■ **WORK TO BE COMPLETED**
Reproduce all records word for word.

■ **PROVIDED ENTRIES**
+---+
First-principles data

DFT-r2SCAN predicts that cubic Cd3ZnSe4 in P-43m has an enthalpy of formation of -0.78 eV/atom.
DFT-PBEsol gives orthorhombic Ni4Nb2O9 in Pbcn a calculated band gap of 0.53 eV.
the study of doping limits (r2SCAN, against HSE06's band edges) predicts that B3 aluminium antimonide has a Fermi-level limit for hole doping, measured upward from the top of the valence band of -0.58 eV, a depth of the n-type pinning level below the bottom of the conduction band of -0.04 eV and a lower of the n-type and p-type doping limits of -0.58 eV.
r2SCAN+D4 predicts that TaWTe4 in Pmn21 has an average volume per atom of 26.3 Å^3/atom.
r2SCAN+rVV10 predicts that orthorhombic Nd3Ir in Pnma has an enthalpy of formation of -0.48 eV/atom.
DFT-r2SCAN gives Li2CuP in P63/mmc a mass per unit volume of 3.37 g/cm3, an energy above the lowest-energy combination of other phases of -56 meV per atom, an atomization energy per atom of 3.24 eV/atom and a DOS at the Fermi level of 0.09 per eV per atom.
r2SCAN+rVV10 gives a neutral boron vacancy in tetragonal CdAlBO4 in I-4 (in the boron-rich limit) an energy of formation of 11.23 eV.
r2SCAN+rVV10 gives the (201) tetragonal Zr3Si2 surface in P4/mbm a surface energy σ of 2.18 J/m^2.
DFT-HSE06 predicts that MgZn2N2 in P-3m1 has a calculated band gap of 1.45 eV.
DFT-HSE06 predicts that monoclinic Cu2ZnSiSeS3 in Pc has a calculated minimum vertical gap between the valence and conduction bands of 2.75 eV and a calculated band-gap energy (incl. SOC) of 2.74 eV.
DFT-HSE06 predicts that cubic Cd15BeO16 in Im-3m (NM calculation) has a mass per unit volume of 8.02 g/cm3.
DFT-r2SCAN predicts that monoclinic Zn2Al2S5 in P21 has a mass per unit volume of 3.07 g/cm3, an energy above the lowest-energy combination of other phases of 15 meV per atom and an atomization energy per atom of 3.90 eV/atom.
r2SCAN, against HSE06's band edges gives interstitial Cu in AgZn3InS5 in P1 a donor depth below Ec of 0.10 eV, an EA − EV of 2.30 eV and a deepest defect level measured from the nearest band edge of 0.10 eV.
DFT-r2SCAN gives tetragonal Cu8Sn in I4/mmm an elastic shear modulus of 43 GPa and a tensile modulus of 117 GPa.
DFT-r2SCAN gives Pr4Mg3Rh2 in P2/m (remark: −0.04 eV and +0.21 eV on other faces) a r2SCAN Ead(CH3) of 0.29 eV.
DFT-PBEsol gives rhombohedral La6WO12 in R-3 a bulk modulus B0 of 133 GPa.
r2SCAN+rVV10 gives icosahedral boron arsenide (B6As) a minimum optical phonon frequency at q = 0 of 238 cm⁻¹ and a top of the phonon spectrum at Γ with the LO–TO correction applied of 1026 cm⁻¹.
DFT-r2SCAN predicts that Cs2LiNbO4 in Cmc21 has an elastic shear modulus of 9 GPa and a tensile modulus of 24 GPa.
DFT-r2SCAN predicts that the (100) orthorhombic Sm3InS6 surface in Pnnm has a surface energy σ of 0.75 J/m^2.
DFT-r2SCAN gives Ni6SiS2 in I4mm an enthalpy of formation of -0.40 eV/atom.
the study of doping limits (r2SCAN, against HSE06's band edges) predicts that Ba3Sr3Sb2N2 in R-3m has a Fermi-level limit for hole doping, measured upward from the top of the valence band of 0.48 eV and a depth of the n-type pinning level below the bottom of the conduction band of -0.50 eV.
r2SCAN+U with 3 eV on Cr predicts that inverse trirutile Cr2WO6 in P42/mnm (u: Cr 3) has a η_OER of 0.51 V, a ΔG_O* − ΔG_OH* of 1.74 eV and an OH adsorption free energy of 1.49 eV.
DFT-r2SCAN predicts that the (101) surface of YMgSn2 in I-42m has an electron work function of 3.87 eV.
r2SCAN+rVV10 gives Lu5NiPb3 in P-62m a mass per unit volume of 11.70 g/cm3, an atomization energy per atom of 4.70 eV/atom and a DOS at the Fermi level of 0.647 per eV per atom.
+---+
■ **WRITTEN ANSWER**
First-principles data

DFT-r2SCAN predicts that cubic Cd3ZnSe4 in P-43m has an enthalpy of formation of -0.78 eV/atom.
DFT-PBEsol gives orthorhombic Ni4Nb2O9 in Pbcn a calculated band gap of 0.53 eV.
the study of doping limits (r2SCAN, against HSE06's band edges) predicts that B3 aluminium antimonide has a Fermi-level limit for hole doping, measured upward from the top of the valence band of -0.58 eV, a depth of the n-type pinning level below the bottom of the conduction band of -0.04 eV and a lower of the n-type and p-type doping limits of -0.58 eV.
r2SCAN+D4 predicts that TaWTe4 in Pmn21 has an average volume per atom of 26.3 Å^3/atom.
r2SCAN+rVV10 predicts that orthorhombic Nd3Ir in Pnma has an enthalpy of formation of -0.48 eV/atom.
DFT-r2SCAN gives Li2CuP in P63/mmc a mass per unit volume of 3.37 g/cm3, an energy above the lowest-energy combination of other phases of -56 meV per atom, an atomization energy per atom of 3.24 eV/atom and a DOS at the Fermi level of 0.09 per eV per atom.
r2SCAN+rVV10 gives a neutral boron vacancy in tetragonal CdAlBO4 in I-4 (in the boron-rich limit) an energy of formation of 11.23 eV.
r2SCAN+rVV10 gives the (201) tetragonal Zr3Si2 surface in P4/mbm a surface energy σ of 2.18 J/m^2.
DFT-HSE06 predicts that MgZn2N2 in P-3m1 has a calculated band gap of 1.45 eV.
DFT-HSE06 predicts that monoclinic Cu2ZnSiSeS3 in Pc has a calculated minimum vertical gap between the valence and conduction bands of 2.75 eV and a calculated band-gap energy (incl. SOC) of 2.74 eV.
DFT-HSE06 predicts that cubic Cd15BeO16 in Im-3m (NM calculation) has a mass per unit volume of 8.02 g/cm3.
DFT-r2SCAN predicts that monoclinic Zn2Al2S5 in P21 has a mass per unit volume of 3.07 g/cm3, an energy above the lowest-energy combination of other phases of 15 meV per atom and an atomization energy per atom of 3.90 eV/atom.
r2SCAN, against HSE06's band edges gives interstitial Cu in AgZn3InS5 in P1 a donor depth below Ec of 0.10 eV, an EA − EV of 2.30 eV and a deepest defect level measured from the nearest band edge of 0.10 eV.
DFT-r2SCAN gives tetragonal Cu8Sn in I4/mmm an elastic shear modulus of 43 GPa and a tensile modulus of 117 GPa.
DFT-r2SCAN gives Pr4Mg3Rh2 in P2/m (remark: −0.04 eV and +0.21 eV on other faces) a r2SCAN Ead(CH3) of 0.29 eV.
DFT-PBEsol gives rhombohedral La6WO12 in R-3 a bulk modulus B0 of 133 GPa.
r2SCAN+rVV10 gives icosahedral boron arsenide (B6As) a minimum optical phonon frequency at q = 0 of 238 cm⁻¹ and a top of the phonon spectrum at Γ with the LO–TO correction applied of 1026 cm⁻¹.
DFT-r2SCAN predicts that Cs2LiNbO4 in Cmc21 has an elastic shear modulus of 9 GPa and a tensile modulus of 24 GPa.
DFT-r2SCAN predicts that the (100) orthorhombic Sm3InS6 surface in Pnnm has a surface energy σ of 0.75 J/m^2.
DFT-r2SCAN gives Ni6SiS2 in I4mm an enthalpy of formation of -0.40 eV/atom.
the study of doping limits (r2SCAN, against HSE06's band edges) predicts that Ba3Sr3Sb2N2 in R-3m has a Fermi-level limit for hole doping, measured upward from the top of the valence band of 0.48 eV and a depth of the n-type pinning level below the bottom of the conduction band of -0.50 eV.
r2SCAN+U with 3 eV on Cr predicts that inverse trirutile Cr2WO6 in P42/mnm (u: Cr 3) has a η_OER of 0.51 V, a ΔG_O* − ΔG_OH* of 1.74 eV and an OH adsorption free energy of 1.49 eV.
DFT-r2SCAN predicts that the (101) surface of YMgSn2 in I-42m has an electron work function of 3.87 eV.
r2SCAN+rVV10 gives Lu5NiPb3 in P-62m a mass per unit volume of 11.70 g/cm3, an atomization energy per atom of 4.70 eV/atom and a DOS at the Fermi level of 0.647 per eV per atom.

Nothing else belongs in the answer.